▸ **Instructions to follow**:
Draw out every line with the word "adsorption" from the listing below.

=== Available records ===

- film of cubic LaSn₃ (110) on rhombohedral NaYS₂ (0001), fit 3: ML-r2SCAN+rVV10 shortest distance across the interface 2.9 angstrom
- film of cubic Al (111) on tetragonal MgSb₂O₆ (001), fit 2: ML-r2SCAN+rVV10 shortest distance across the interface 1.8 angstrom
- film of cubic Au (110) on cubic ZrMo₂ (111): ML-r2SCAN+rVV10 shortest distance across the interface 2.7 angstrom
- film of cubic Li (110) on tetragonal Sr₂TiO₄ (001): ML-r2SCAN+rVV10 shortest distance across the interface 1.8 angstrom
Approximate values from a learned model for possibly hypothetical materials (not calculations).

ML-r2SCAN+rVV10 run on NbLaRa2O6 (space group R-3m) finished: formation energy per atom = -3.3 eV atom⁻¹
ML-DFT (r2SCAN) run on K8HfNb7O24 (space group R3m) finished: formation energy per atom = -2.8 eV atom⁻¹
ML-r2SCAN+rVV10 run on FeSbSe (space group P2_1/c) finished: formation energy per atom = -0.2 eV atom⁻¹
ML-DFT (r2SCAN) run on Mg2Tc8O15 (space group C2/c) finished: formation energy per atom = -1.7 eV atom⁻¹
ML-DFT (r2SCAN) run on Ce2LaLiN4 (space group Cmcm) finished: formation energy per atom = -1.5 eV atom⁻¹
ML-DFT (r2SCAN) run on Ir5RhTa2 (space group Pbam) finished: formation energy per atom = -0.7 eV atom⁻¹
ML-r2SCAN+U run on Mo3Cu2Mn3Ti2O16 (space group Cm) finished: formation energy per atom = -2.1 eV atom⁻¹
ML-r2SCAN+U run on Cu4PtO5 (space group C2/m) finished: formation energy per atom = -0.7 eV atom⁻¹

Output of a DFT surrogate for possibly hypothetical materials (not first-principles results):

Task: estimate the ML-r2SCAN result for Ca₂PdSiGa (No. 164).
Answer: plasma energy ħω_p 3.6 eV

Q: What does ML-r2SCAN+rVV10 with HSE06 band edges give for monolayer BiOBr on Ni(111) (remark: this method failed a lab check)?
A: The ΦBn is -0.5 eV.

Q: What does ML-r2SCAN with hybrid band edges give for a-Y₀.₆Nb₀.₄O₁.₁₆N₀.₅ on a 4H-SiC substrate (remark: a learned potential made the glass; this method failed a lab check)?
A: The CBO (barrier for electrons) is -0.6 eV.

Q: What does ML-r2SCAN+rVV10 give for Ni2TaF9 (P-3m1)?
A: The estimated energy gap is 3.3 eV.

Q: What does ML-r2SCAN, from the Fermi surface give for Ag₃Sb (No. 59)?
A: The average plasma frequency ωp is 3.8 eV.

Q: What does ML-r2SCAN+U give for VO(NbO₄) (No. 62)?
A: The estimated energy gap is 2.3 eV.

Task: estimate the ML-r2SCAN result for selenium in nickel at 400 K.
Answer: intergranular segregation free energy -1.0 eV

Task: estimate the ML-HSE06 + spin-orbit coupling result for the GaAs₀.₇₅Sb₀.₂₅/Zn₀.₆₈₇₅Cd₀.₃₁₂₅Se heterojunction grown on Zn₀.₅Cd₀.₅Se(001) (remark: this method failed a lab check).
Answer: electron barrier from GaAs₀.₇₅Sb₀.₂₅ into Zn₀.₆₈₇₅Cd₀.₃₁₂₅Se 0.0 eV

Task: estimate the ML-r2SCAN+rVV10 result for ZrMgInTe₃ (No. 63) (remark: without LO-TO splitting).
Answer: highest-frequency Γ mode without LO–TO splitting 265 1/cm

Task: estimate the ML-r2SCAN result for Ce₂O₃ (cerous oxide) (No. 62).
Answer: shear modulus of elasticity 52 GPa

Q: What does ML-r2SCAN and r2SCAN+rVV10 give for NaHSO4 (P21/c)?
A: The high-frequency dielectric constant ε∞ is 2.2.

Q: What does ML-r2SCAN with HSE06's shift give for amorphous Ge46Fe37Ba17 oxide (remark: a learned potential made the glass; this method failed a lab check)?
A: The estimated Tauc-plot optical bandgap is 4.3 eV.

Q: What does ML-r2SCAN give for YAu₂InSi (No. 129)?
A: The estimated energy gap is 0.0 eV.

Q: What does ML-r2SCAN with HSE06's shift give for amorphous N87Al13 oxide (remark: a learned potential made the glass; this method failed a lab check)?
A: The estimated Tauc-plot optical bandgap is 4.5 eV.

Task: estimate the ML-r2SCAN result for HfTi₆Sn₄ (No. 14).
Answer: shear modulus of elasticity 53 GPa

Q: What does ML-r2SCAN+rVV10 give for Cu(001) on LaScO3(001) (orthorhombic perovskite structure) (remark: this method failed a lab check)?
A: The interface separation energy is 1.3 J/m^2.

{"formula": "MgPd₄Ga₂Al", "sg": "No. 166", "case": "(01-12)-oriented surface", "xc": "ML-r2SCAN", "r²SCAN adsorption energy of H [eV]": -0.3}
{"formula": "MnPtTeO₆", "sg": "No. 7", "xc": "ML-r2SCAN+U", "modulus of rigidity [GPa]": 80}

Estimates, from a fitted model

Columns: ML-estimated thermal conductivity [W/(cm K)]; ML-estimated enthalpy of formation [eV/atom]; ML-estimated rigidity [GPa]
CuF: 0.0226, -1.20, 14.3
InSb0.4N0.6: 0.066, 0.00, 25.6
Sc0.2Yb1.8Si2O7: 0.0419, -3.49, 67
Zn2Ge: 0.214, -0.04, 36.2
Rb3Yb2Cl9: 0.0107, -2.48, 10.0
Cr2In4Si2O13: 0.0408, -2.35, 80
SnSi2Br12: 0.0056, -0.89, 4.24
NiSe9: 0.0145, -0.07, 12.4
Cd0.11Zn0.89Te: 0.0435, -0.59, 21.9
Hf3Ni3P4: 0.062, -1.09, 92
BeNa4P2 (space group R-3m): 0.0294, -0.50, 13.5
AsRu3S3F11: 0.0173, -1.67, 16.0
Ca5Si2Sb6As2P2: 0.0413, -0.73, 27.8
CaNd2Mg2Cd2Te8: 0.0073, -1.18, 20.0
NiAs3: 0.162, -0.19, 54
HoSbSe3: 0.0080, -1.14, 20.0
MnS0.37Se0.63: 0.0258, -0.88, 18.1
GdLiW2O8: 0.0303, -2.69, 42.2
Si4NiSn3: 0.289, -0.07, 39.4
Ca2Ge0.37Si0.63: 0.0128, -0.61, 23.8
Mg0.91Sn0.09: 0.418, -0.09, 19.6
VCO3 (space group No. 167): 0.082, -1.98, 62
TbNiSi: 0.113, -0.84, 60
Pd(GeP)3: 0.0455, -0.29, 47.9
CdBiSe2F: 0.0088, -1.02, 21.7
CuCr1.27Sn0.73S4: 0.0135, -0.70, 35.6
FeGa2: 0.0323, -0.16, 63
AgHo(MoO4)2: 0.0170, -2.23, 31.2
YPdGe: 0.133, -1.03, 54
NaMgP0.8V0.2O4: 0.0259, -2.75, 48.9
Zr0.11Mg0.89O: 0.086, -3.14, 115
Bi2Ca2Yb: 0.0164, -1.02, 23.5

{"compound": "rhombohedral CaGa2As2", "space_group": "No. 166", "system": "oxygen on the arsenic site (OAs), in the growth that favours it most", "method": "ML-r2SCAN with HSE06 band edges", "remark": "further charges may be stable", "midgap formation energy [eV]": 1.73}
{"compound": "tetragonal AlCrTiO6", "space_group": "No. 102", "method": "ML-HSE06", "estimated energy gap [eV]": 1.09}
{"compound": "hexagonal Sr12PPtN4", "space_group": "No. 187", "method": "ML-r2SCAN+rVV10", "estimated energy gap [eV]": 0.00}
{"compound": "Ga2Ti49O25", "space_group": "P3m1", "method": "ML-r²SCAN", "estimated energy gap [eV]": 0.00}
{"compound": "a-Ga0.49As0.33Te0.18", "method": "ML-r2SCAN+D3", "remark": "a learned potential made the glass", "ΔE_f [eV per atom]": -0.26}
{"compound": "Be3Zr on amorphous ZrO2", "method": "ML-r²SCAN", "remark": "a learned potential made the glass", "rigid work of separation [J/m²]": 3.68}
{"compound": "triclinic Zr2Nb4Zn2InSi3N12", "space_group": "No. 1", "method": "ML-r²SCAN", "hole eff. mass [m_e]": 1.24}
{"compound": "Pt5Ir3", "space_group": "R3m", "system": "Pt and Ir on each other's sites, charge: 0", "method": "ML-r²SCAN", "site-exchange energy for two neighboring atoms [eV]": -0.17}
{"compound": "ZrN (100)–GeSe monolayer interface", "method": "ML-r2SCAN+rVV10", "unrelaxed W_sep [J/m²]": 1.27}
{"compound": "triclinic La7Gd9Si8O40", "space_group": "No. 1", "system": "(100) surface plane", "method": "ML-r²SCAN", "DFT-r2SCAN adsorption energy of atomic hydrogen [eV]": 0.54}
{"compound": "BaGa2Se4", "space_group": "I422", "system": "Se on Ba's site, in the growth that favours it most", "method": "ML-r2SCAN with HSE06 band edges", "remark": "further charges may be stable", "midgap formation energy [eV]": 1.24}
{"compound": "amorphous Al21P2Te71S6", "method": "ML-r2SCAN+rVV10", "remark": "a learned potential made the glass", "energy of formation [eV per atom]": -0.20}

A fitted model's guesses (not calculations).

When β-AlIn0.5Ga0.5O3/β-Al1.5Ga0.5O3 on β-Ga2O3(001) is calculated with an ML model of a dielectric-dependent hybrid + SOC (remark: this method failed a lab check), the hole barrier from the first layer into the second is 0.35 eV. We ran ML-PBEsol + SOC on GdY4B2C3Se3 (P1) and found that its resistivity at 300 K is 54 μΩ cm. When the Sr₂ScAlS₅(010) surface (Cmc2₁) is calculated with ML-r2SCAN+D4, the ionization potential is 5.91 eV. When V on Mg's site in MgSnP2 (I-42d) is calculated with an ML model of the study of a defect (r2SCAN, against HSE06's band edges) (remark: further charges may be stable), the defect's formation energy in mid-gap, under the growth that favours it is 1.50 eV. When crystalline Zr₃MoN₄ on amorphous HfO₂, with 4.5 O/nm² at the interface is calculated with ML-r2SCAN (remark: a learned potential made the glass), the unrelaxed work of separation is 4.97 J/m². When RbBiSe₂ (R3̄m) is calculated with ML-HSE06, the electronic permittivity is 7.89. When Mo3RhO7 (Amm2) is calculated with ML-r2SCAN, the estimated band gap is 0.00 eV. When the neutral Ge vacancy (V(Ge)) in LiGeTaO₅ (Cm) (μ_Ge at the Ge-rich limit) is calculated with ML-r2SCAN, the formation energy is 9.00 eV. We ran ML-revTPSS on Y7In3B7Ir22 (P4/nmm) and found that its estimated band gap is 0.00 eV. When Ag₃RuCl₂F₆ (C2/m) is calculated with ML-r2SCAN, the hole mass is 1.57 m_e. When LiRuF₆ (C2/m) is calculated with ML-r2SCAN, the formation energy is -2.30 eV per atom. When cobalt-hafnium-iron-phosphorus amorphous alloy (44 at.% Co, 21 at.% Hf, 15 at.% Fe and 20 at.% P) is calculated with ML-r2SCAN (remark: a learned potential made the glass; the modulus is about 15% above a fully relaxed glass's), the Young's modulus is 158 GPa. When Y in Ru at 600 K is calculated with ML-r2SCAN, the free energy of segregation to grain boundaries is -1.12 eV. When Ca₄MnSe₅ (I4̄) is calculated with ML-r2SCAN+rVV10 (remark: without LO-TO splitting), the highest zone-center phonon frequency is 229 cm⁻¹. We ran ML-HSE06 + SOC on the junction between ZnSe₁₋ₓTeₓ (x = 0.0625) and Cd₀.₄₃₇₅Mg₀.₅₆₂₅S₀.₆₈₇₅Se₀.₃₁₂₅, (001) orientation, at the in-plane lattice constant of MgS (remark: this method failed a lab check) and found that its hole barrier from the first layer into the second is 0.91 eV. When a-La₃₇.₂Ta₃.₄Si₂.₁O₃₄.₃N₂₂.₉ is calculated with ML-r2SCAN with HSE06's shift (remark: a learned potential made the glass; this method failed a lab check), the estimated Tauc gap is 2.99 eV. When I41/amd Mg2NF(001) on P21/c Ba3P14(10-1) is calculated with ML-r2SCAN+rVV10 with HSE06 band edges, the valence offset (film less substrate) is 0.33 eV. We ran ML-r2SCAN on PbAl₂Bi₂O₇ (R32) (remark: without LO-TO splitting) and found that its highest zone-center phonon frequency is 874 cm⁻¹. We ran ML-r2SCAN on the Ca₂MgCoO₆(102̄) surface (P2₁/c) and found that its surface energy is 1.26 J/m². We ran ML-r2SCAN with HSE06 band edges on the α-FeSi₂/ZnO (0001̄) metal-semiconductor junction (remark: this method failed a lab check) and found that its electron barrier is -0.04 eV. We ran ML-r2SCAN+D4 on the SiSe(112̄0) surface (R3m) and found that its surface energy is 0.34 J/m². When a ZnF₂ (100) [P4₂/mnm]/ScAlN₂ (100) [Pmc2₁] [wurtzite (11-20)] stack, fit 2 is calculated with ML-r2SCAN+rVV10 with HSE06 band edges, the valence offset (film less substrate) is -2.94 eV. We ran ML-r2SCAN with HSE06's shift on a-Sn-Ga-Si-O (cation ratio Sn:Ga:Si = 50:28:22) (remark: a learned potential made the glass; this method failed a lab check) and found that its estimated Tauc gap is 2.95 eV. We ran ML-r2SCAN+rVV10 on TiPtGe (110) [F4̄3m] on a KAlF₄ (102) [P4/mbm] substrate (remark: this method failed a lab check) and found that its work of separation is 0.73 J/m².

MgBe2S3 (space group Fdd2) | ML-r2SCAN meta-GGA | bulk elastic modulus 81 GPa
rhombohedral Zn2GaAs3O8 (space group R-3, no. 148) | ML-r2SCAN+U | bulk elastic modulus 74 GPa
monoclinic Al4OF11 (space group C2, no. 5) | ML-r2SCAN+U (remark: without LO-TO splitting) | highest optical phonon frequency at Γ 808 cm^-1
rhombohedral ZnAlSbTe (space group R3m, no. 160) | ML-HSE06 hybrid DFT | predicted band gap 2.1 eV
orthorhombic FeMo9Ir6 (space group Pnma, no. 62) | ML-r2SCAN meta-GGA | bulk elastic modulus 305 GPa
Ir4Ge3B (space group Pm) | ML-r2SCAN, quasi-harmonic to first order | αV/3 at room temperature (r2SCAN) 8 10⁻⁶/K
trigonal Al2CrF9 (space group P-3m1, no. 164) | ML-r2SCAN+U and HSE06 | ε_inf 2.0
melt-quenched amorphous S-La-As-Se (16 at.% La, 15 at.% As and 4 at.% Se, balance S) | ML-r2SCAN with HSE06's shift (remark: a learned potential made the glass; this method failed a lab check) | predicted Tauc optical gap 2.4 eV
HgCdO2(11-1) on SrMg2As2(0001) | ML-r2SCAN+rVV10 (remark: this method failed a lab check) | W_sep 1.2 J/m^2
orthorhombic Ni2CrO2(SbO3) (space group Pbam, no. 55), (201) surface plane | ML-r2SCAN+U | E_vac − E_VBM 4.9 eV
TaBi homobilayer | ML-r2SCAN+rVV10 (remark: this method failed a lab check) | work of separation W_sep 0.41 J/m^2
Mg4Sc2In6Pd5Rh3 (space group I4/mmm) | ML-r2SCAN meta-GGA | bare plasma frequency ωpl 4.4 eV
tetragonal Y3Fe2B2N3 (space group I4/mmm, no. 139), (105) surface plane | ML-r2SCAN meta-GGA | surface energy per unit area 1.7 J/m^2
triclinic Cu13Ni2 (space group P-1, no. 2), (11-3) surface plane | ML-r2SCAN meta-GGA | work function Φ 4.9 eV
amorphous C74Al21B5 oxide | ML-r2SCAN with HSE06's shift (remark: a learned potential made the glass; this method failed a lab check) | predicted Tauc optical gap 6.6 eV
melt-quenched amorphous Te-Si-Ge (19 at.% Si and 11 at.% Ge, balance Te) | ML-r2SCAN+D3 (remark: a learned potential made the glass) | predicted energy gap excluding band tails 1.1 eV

===

▸ **Expected answer**:
{"formula": "MgPd₄Ga₂Al", "sg": "No. 166", "case": "(01-12)-oriented surface", "xc": "ML-r2SCAN", "r²SCAN adsorption energy of H [eV]": -0.3}
{"compound": "triclinic La7Gd9Si8O40", "space_group": "No. 1", "system": "(100) surface plane", "method": "ML-r²SCAN", "DFT-r2SCAN adsorption energy of atomic hydrogen [eV]": 0.54}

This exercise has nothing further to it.